Task details: Show every line below where "separation" appears.

Material shown:
Estimates from a network trained on simulations for possibly hypothetical materials (not calculations).

Hg2ZnF6 (space group P4_2/ncm, no. 138); ML-r2SCAN; mh (∥ ab) 2.8 mₑ
Ba8In4Bi4Te5S15 (space group Cmc2_1, no. 36); ML-r²SCAN+rVV10; vibrational Helmholtz free energy at 1000 K -465 meV per atom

Properties predicted by machine learning for possibly hypothetical materials (not calculations).

## (10-10)-oriented Ca8BeGa6SiGe4 surface in P3m1
ML-r²SCAN results
surface energy: 0.91 J m-2

## MgGe7N10 in Pc
ML-r²SCAN results
electron band mass: 0.275 mₑ

## NbSb2(20-1) on TaAs(101)
ML-r²SCAN+rVV10 results
remark: this method failed a lab check
work of separation per unit area: 1.80 J m-2

## (001)-oriented Bi24O37 surface in P1, from the bulk band edges
ML-r²SCAN results
ionization potential (IP): 4.95 eV

## Ba(O2)2 in C2/c
ML-r²SCAN results
free-carrier plasma frequency: 1.14 eV

## WSi2N4 monolayer supported on Ga(010)
ML-r²SCAN+rVV10 results
rigid work of separation: 0.26 J m-2

## CaNi on top of a-ZrO2
ML-r²SCAN results
remark: a learned potential made the glass; this method failed a lab check
effective work function of the metal on the dielectric: 3.57 eV

## NbCrN/Si(001) Schottky junction, with Pd segregated at the interface
ML-r²SCAN results
interface energy per unit area: 0.45 J m-2

## K2ScGaTe2Se2 in C2, Zn substitutional on Sc (Zn(Sc))
ML-HSE06 results
remark: further charges may be stable
ε(0/−) − Ev: 0.47 eV

## melt-quenched amorphous 36.2La2O3·58.2SiO2·5.7Sc2O3
an ML model of a learned potential results
volumetric mass density: 4.75 g/cm³

## ZrSe2 monolayer supported on In(101)
ML-r²SCAN+rVV10 with HSE06 band edges results
remark: this method failed a lab check
barrier height ΦBn: 0.21 eV

## CuAlTeSn in Cc
ML-r²SCAN results
electron band mass: 0.257 mₑ

## PdZrF6 in P-1
ML-r²SCAN+U results
electron band mass: 20.2 mₑ

## CaNiP2O7 in P21/c
ML-r²SCAN+U results
effective hole mass: 14.9 mₑ

## Cr(110) in contact with Hf-terminated SrHfO3(101) (orthorhombic perovskite structure)
ML-r²SCAN+rVV10 results
remark: this method failed a lab check
interface separation energy: 1.87 J m-2

## Ag2TlTaS4 in Pmn21, (010) surface
ML-r²SCAN+rVV10 results
ionization potential (IP): 5.85 eV

## Ca2ZrAl16BRh3 in P1
ML-r²SCAN results
free-carrier plasma frequency: 3.00 eV

## SrGa2Te2S2 in Cccm, (001) surface
ML-r²SCAN+rVV10 results
ionization potential (IP): 4.36 eV

## (110)-oriented FeIr2Si3 surface in P212121
ML-r²SCAN results
E_vac − EF: 5.05 eV

## (101)-oriented Sr5Mg5Br6O9 surface in P-1, from the bulk band edges
ML-r²SCAN+U results
ionization potential (IP): 5.47 eV

## SrTiO3(110)/SnSe(100) [Pnma] junction
ML-r²SCAN+rVV10 with HSE06 band edges results
valence-band edge of SrTiO3 above that of SnSe: -2.65 eV

## (102)-oriented Ga24NbB7N32 surface in P1, from the bulk band edges
ML-HSE06 results
ionization potential (IP): 4.78 eV

## melt-quenched amorphous 82.7SiO2·12.6SrO·4.7Al2O3
ML-r²SCAN results
remark: a learned potential made the glass
predicted gap with tail states: 4.52 eV

## amorphous In47Mo19Zr18Sn16 oxide
ML-r²SCAN+rVV10 results
remark: a learned potential made the glass
volumetric mass density: 6.36 g/cm³

## CsCr5S8 in C2/m
ML-r²SCAN results
electron band mass: 2.19 mₑ

## ordered Zn3In2Te4.5Se1.5 in Pmmn, neutral Se vacancy (V(Se)), in the selenium-rich limit
ML-r²SCAN results
ΔEf: 2.27 eV

## Nb3Ga/diamond(110) Schottky junction
ML-r²SCAN with HSE06 band edges results
remark: this method failed a lab check
barrier height ΦBn: 4.33 eV

## Ca2RhAu in P4/mmm
ML-r²SCAN results
bulk resistivity at room temperature: 10.2 μΩ·cm

## AlVSeO7 in Pnma
ML-r²SCAN results
modulus of rigidity: 47.5 GPa

## (110)-oriented Hg3Tm3Mg surface in I4mm
ML-r²SCAN results
surface energy: 1.04 J m-2

## Y5LaS6 in C2/m
ML-r²SCAN results
formation energy per atom: -2.30 eV per atom

## (110)-oriented MgPd2Al surface in Fm-3m
an ML model of the study of adsorption in HSE06+D4 (starting from r²SCAN's structures) results
ΔE_ads(CO) at the HSE06-D4 level: -1.07 eV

Exercise solution:
work of separation per unit area: 1.80 J m-2
rigid work of separation: 0.26 J m-2
interface separation energy: 1.87 J m-2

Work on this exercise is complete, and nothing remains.